TASK BRIEF | Below are entries; copy exactly the lines from the one with "According to ML-DFT-r2SCAN, La2Ni2Si" through the one with "ML estimates for", both included, and leave out the rest.

━━━━━ MATERIAL FOR THE TASK ━━━━━

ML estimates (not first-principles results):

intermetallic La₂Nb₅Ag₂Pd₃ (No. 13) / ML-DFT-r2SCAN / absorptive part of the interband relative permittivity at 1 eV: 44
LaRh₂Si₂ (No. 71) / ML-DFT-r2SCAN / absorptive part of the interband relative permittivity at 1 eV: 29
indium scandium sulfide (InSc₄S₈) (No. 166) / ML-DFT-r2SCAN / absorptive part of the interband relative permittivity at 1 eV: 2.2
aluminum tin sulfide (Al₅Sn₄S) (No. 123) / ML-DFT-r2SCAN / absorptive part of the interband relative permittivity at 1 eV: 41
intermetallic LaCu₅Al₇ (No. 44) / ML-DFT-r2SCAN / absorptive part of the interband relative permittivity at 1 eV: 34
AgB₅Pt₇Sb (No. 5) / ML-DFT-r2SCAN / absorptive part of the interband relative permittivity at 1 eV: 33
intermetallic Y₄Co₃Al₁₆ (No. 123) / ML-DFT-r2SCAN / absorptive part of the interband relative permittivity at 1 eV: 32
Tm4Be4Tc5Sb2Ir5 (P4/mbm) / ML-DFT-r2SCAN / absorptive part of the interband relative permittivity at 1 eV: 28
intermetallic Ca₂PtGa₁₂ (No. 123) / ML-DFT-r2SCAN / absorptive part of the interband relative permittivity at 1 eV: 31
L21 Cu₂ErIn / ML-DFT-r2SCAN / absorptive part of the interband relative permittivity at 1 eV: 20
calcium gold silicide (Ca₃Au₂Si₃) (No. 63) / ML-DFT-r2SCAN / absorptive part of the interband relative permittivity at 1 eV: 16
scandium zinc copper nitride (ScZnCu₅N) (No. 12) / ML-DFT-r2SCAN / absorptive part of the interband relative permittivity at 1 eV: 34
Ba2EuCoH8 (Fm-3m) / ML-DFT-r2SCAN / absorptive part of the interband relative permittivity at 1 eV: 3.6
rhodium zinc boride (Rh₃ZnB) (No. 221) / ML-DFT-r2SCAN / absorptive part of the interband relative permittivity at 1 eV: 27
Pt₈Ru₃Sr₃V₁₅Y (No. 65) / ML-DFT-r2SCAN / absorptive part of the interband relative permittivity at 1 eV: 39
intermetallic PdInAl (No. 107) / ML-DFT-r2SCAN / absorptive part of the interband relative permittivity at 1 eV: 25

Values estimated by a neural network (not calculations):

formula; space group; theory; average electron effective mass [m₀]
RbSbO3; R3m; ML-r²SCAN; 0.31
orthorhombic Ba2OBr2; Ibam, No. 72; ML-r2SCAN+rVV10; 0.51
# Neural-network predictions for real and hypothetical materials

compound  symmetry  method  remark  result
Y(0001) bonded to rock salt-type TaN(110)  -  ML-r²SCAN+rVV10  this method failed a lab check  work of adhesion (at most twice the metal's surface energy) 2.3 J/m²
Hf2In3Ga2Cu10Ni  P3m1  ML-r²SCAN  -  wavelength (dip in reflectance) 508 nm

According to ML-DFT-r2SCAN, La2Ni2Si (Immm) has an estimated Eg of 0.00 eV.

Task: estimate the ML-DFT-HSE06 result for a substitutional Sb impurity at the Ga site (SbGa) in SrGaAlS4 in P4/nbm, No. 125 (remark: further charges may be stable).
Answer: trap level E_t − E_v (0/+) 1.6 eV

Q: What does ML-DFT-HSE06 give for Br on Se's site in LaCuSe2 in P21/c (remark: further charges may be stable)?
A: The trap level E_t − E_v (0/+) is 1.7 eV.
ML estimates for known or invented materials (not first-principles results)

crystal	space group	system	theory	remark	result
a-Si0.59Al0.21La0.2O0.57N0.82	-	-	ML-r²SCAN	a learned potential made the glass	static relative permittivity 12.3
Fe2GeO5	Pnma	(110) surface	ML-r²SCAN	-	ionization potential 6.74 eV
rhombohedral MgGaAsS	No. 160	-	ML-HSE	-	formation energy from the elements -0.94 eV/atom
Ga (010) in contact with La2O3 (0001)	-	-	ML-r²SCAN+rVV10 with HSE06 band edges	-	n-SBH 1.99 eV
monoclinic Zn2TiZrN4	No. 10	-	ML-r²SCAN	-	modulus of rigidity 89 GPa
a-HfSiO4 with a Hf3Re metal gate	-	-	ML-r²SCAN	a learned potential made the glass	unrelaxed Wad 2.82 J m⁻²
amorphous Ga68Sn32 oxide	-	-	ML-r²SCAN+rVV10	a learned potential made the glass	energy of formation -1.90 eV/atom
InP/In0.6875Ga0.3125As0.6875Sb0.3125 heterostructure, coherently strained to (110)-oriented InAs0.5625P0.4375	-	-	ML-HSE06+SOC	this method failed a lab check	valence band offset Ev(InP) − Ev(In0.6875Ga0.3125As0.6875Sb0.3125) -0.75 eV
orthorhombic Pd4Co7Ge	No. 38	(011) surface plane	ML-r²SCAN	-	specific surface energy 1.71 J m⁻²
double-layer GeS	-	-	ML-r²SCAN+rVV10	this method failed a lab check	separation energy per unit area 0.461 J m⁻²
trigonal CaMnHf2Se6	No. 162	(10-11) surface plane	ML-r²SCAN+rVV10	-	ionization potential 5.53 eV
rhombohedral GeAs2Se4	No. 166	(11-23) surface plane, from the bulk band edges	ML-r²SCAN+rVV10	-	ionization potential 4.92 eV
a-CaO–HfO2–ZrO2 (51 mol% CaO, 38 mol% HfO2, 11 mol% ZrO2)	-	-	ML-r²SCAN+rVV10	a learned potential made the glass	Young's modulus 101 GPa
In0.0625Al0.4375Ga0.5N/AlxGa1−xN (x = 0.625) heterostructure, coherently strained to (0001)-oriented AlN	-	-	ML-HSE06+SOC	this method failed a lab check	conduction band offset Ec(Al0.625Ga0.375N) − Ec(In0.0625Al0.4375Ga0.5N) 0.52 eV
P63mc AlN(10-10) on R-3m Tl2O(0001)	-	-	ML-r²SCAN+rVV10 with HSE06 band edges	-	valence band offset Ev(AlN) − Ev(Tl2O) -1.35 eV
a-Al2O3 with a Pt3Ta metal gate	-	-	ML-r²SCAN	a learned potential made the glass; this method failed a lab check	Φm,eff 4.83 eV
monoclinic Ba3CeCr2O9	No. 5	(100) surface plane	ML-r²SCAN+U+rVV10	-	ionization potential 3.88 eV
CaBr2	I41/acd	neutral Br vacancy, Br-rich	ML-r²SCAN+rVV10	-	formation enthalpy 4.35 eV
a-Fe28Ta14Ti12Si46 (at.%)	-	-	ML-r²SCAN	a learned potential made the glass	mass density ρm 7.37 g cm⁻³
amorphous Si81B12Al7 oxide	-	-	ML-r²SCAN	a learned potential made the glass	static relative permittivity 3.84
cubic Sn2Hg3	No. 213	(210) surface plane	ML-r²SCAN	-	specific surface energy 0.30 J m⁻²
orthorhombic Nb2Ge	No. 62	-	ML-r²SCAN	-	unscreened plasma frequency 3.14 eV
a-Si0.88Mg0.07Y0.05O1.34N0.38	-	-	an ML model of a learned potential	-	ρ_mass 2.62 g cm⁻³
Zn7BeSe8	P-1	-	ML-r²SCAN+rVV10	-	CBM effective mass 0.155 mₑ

━━━━━

EXERCISE ANSWER |
According to ML-DFT-r2SCAN, La2Ni2Si (Immm) has an estimated Eg of 0.00 eV.

Task: estimate the ML-DFT-HSE06 result for a substitutional Sb impurity at the Ga site (SbGa) in SrGaAlS4 in P4/nbm, No. 125 (remark: further charges may be stable).
Answer: trap level E_t − E_v (0/+) 1.6 eV

Q: What does ML-DFT-HSE06 give for Br on Se's site in LaCuSe2 in P21/c (remark: further charges may be stable)?
A: The trap level E_t − E_v (0/+) is 1.7 eV.
ML estimates for known or invented materials (not first-principles results)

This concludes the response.